• Instructions for the task:
Lines below that include "vacancy" are the answer; copy each one.

--- START ---

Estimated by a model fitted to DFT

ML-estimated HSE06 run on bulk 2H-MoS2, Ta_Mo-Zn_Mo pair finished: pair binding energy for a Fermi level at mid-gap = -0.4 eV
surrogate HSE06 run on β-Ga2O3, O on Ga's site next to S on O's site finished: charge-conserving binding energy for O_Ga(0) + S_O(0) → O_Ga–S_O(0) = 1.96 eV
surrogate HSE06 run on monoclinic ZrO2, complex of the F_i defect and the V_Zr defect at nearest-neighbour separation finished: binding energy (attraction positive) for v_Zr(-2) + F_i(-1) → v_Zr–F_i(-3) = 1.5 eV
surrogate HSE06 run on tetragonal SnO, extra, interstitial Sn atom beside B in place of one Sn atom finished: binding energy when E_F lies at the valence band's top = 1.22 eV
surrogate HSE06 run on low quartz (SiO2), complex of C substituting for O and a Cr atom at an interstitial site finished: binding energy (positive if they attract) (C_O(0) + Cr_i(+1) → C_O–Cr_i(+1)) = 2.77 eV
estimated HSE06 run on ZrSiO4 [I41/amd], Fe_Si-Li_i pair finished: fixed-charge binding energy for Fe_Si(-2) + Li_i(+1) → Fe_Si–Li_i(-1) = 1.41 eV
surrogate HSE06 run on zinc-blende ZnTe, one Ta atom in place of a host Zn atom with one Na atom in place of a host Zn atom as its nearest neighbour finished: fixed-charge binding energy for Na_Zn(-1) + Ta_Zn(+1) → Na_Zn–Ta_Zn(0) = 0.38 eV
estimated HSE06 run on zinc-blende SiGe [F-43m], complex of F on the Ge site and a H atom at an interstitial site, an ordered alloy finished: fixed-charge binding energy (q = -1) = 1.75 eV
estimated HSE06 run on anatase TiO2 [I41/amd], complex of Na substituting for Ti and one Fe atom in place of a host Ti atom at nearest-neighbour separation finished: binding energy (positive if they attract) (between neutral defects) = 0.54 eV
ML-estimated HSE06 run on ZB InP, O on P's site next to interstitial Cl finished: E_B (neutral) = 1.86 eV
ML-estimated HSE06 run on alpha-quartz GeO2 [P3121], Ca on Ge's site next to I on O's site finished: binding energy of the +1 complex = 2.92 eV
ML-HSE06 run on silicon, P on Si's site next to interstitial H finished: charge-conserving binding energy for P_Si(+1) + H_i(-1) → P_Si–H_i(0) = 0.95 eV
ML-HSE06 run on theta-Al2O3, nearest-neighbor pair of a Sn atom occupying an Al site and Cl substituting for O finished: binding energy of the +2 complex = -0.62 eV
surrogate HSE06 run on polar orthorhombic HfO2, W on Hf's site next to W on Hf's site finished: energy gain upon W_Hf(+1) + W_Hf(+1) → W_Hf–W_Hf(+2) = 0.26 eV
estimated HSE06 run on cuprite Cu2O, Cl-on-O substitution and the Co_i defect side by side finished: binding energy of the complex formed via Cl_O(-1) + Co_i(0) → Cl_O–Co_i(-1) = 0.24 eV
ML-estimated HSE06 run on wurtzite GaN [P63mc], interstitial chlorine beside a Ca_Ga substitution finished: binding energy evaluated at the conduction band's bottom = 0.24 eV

--- END ---
--- START ---

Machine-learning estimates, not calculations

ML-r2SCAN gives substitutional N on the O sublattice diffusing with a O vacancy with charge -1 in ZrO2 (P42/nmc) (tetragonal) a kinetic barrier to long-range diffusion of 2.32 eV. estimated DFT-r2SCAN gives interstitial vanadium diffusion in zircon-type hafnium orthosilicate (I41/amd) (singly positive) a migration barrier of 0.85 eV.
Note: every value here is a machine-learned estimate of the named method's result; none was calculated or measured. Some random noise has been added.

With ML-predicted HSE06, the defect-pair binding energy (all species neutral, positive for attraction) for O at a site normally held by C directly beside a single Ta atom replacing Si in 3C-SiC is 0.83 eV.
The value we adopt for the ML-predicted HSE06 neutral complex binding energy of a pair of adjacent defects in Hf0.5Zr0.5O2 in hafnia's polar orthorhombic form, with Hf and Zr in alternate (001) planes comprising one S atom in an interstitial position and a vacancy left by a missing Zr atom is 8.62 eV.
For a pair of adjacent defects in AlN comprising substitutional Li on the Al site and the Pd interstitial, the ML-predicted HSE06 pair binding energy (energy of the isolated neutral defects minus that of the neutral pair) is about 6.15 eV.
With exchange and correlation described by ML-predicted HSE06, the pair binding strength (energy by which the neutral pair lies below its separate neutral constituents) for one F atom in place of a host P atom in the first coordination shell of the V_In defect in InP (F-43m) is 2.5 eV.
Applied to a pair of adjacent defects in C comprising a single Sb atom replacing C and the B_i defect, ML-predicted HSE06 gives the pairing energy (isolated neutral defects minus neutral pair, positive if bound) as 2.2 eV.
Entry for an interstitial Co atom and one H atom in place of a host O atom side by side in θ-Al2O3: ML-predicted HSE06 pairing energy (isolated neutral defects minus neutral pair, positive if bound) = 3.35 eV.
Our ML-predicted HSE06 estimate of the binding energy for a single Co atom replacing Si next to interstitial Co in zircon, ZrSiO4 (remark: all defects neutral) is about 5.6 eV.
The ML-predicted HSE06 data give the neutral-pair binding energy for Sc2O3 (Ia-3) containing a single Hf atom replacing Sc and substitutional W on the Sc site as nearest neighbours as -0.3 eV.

--- END ---

• Solution to the exercise:
ML-r2SCAN gives substitutional N on the O sublattice diffusing with a O vacancy with charge -1 in ZrO2 (P42/nmc) (tetragonal) a kinetic barrier to long-range diffusion of 2.32 eV. estimated DFT-r2SCAN gives interstitial vanadium diffusion in zircon-type hafnium orthosilicate (I41/amd) (singly positive) a migration barrier of 0.85 eV.
The value we adopt for the ML-predicted HSE06 neutral complex binding energy of a pair of adjacent defects in Hf0.5Zr0.5O2 in hafnia's polar orthorhombic form, with Hf and Zr in alternate (001) planes comprising one S atom in an interstitial position and a vacancy left by a missing Zr atom is 8.62 eV.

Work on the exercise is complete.